__EXERCISE__. Return the data below exactly, but only from the line containing "Co -1.855 9.156 12.036" through the line containing "O 10.218 0.46 13.418", with both of those lines included.

_ _ _

Co 8.849 4.582 10.057
Co 6.985 6.184 10.083
Co -3.708 6.984 10.075
Co -1.39 7.803 10.089
Co 5.148 7.803 10.068
Co 0.953 8.609 10.078
Co 7.461 8.617 10.088
Co 3.282 9.427 10.079
Co -0.919 10.227 10.058
Co 5.593 10.219 10.073
Co -5.115 11.027 10.053
Co 5.1 0.315 11.935
Co 7.437 1.079 11.928
Co -0.884 2.69 11.926
Co 1.809 5.951 11.893
Co 11.631 0.259 12.012
Co 0.906 1.107 12.033
Co 7.93 3.522 12.033
Co 3.683 4.345 11.992
Co 10.224 4.264 12.011
Co -0.413 5.111 12.006
Co 5.993 5.088 11.976
Co 8.366 5.92 12.027
Co -2.306 6.745 12.018
Co 4.202 6.716 11.995
Co -4.125 8.315 12.012
Co 2.387 8.335 12.021
Co -1.855 9.156 12.036
Co 0.48 9.974 12.028
Co 6.954 9.954 12.039
Co -3.67 10.749 11.999
Co 2.739 10.738 12.008
Co 3.3 1.936 12.116
Co 9.784 1.928 12.055
Co 5.632 2.678 12.143
Co 1.376 3.508 12.079
Co 6.579 7.536 12.056
Co 0.037 7.584 12.063
Co 4.702 9.096 12.056
H 4.735 1.526 13.069
O 10.218 0.46 13.418
O -1.837 5.342 13.366
O -5.038 11.062 13.411
O 2.757 3.368 13.453
C 6.469 3.8 13.527
O 7.979 7.325 13.465
O 3.697 7.965 13.474
O -0.488 9.026 13.463
H 6.081 4.835 13.806
H 7.407 1.278 14.221
H 1.804 6.296 14.44
C 7.506 3.459 14.461
H -0.802 3.202 14.604
C 1.989 0.049 14.723
H 2.526 1.001 14.676
H -1.241 10.483 14.687
H 4.91 10.692 14.688
C 10.557 0.066 14.754
C 7.83 2.096 14.808
H 10.479 3.214 14.8
C 3.03 3.626 14.829
C -1.67 5.163 14.77
C 3.589 7.442 14.803
C 8.102 7.747 14.824
H -4.461 8.732 14.835
C -0.665 9.556 14.783
H 2.544 9.836 14.801
H 3.53 4.598 14.897
H 4.249 6.572 14.881
H 6.111 8.501 14.938
H -3.785 10.573 14.975
C -1.631 3.696 15.121
H -0.743 5.667 15.065
C 2.172 7.055 15.14
H 1.503 7.914 15.071
H 8.824 1.922 15.192
H 3.75 2.875 15.161
H -2.282 8.217 15.187
H 0.318 9.818 15.185
H 10.863 0.962 15.306
H 1.08 4.369 15.331
H -2.502 5.664 15.278
H 8.775 7.053 15.338
H 0.151 0.855 15.49
C 7.918 4.353 15.52
H 7.609 5.385 15.452
H 6.266 6.835 15.498
C 6.753 7.81 15.491
H 3.959 8.196 15.502
C 2.911 10.629 15.453
H 1.291 2.643 15.634
C 1.784 3.611 15.675
C -1.374 8.571 15.677
H 2.078 11.279 15.709
C 0.892 0.099 15.756
H 6.902 10.427 15.84
H -0.742 7.709 15.894
H 8.9 4.199 15.951
H -1.504 3.558 16.2
H 2.127 6.645 16.153
Ru 6.46 2.936 16.298
H 3.283 10.181 16.379
C 5.221 1.487 16.504
H 6.846 8.154 16.524
H -1.646 9.049 16.621
H 1.317 0.353 16.73
O 4.493 0.619 16.712
H 2.043 3.825 16.716
C 5.33 4.28 17.077
O 4.699 5.116 17.552
C 7.532 2.502 17.769
O 8.204 2.256 18.667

_ _ _

__YOUR SOLUTION__.
Co -1.855 9.156 12.036
Co 0.48 9.974 12.028
Co 6.954 9.954 12.039
Co -3.67 10.749 11.999
Co 2.739 10.738 12.008
Co 3.3 1.936 12.116
Co 9.784 1.928 12.055
Co 5.632 2.678 12.143
Co 1.376 3.508 12.079
Co 6.579 7.536 12.056
Co 0.037 7.584 12.063
Co 4.702 9.096 12.056
H 4.735 1.526 13.069
O 10.218 0.46 13.418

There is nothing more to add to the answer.